The lines below that include the word "mass" are to be reported.

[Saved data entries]
== == ==
Calculated properties

According to GGA-PBEsol, MoPt₅ (space group P6̄2m, no. 189) has an average DOS within approximately ±0.2 eV of the Fermi level of 1.186 states/eV per atom.

At the r²SCAN level, Cu₃BiSe₄ (space group P4̄3m, no. 215) shows a mean atomic volume of 23.4 Å3/atom.

According to BEEF-vdW, SnV₂Te₄ (space group C2/m, no. 12) (remark: doubtful: it includes the strain energy of another functional's geometry) has an E_f of -0.20 eV atom⁻¹.

At the r²SCAN level, Mg2LaTaO6 (space group R-3) (remark: doubtful) shows a CBM effective mass of 1.57 m_e.

At the r²SCAN+rVV10 level, CoAuAgIn (space group I4̄m2, no. 119) (under 6 GPa) (remark: doubtful) shows a net magnetic moment μ of 0.00 Bohr magnetons per atom.

At the r²SCAN level, HfSi₂O₆ (space group C222, no. 21) (under 10 GPa) shows a cell parameter a of 5.051 angstrom, a b-axis length of 9.273 angstrom, a lattice constant c of 5.857 angstrom, a crystallographic density Dx of 4.003 g/cm3, a mean NN distance of 1.621 angstrom and a d_min(O–first shell) of 1.578 angstrom.

At the r²SCAN level, Mg₂HgZnTe₄ (space group P3m1, no. 156) shows an E_onset (α = 10 μm⁻¹) of 2.512 eV, a 589 nm reflectivity of 24.68 %, a real part of the complex refractive index at 589 nm of 2.945, an imaginary part of the refractive index at 589 nm of 0.278, a real part of the complex refractive index at 193 nm of 1.639 and an imaginary part of the refractive index at 193 nm of 2.274.

According to HSE, Cu2ZnSnS4 (space group Pmn21) (at 8 GPa) has an E_onset (α = 10 μm⁻¹) of 3.326 eV, a 589 nm reflectivity of 21.21 %, a real part of the complex refractive index at 589 nm of 2.697, an imaginary part of the refractive index at 589 nm of 0.158, a real part of the complex refractive index at 193 nm of 2.610 and an imaginary part of the refractive index at 193 nm of 1.367. In experiments on Cu2ZnSnS4 (I-4) at ambient pressure, the refractive index is 1.912 (at 193.7 nm, 300 K, spectroscopic ellipsometry).

At the GAM level, Ag₂UF₆ (space group P6̄2m, no. 189) (remark: without LO-TO splitting) shows a highest optical phonon frequency at Γ of 424 cm^-1.

At the GGA-PBEsol level, Ga₃Al₂P₄As (space group R3m, no. 160) ((0001) biaxial strain, ε∥ = +1.5%, ε⊥ = 0) (remark: doubtful) shows a CBM effective mass of 0.36 m_e.

According to HSE, Tl₂NbBr₂I₄ (space group I4/mmm, no. 139) (fixed Cs₂NbBr₂I₄ cell) (remark: doubtful: a missing or small moment may come from starting with too little spin, or none) has a calculated Eg of 0.00 eV.

According to GGA-PBEsol, PtSi4 (space group Ccce) has an average DOS within approximately ±0.2 eV of the Fermi level of 0.119 states/eV per atom.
== == ==
(Task result)
At the r²SCAN level, Mg2LaTaO6 (space group R-3) (remark: doubtful) shows a CBM effective mass of 1.57 m_e.
At the GGA-PBEsol level, Ga₃Al₂P₄As (space group R3m, no. 160) ((0001) biaxial strain, ε∥ = +1.5%, ε⊥ = 0) (remark: doubtful) shows a CBM effective mass of 0.36 m_e.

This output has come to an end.